Aim of the task: Look over the lines below. Report each one that includes the string "current".

Record set:
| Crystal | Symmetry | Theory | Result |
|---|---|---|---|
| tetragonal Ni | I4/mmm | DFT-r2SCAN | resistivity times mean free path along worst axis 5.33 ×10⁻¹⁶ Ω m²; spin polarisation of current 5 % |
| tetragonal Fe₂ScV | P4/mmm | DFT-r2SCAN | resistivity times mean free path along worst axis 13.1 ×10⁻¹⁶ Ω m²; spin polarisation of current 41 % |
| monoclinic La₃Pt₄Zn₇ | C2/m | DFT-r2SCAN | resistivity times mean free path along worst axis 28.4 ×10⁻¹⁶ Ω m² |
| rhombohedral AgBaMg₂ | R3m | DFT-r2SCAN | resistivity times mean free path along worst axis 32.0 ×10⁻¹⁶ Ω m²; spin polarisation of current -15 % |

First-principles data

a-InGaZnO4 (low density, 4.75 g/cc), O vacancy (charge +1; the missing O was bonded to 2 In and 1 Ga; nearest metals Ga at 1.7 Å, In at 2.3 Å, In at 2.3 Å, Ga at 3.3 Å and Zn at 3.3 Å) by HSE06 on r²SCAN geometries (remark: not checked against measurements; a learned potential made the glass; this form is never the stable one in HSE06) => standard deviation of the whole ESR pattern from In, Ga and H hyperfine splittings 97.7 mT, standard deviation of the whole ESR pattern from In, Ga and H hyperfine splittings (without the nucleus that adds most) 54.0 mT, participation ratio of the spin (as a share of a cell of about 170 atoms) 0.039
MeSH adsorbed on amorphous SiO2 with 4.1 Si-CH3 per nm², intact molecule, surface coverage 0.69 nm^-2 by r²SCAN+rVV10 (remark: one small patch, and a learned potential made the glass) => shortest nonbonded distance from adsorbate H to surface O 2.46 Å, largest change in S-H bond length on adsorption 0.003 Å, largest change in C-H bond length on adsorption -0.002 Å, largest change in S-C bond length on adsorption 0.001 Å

The answer:
| tetragonal Ni | I4/mmm | DFT-r2SCAN | resistivity times mean free path along worst axis 5.33 ×10⁻¹⁶ Ω m²; spin polarisation of current 5 % |
| tetragonal Fe₂ScV | P4/mmm | DFT-r2SCAN | resistivity times mean free path along worst axis 13.1 ×10⁻¹⁶ Ω m²; spin polarisation of current 41 % |
| rhombohedral AgBaMg₂ | R3m | DFT-r2SCAN | resistivity times mean free path along worst axis 32.0 ×10⁻¹⁶ Ω m²; spin polarisation of current -15 % |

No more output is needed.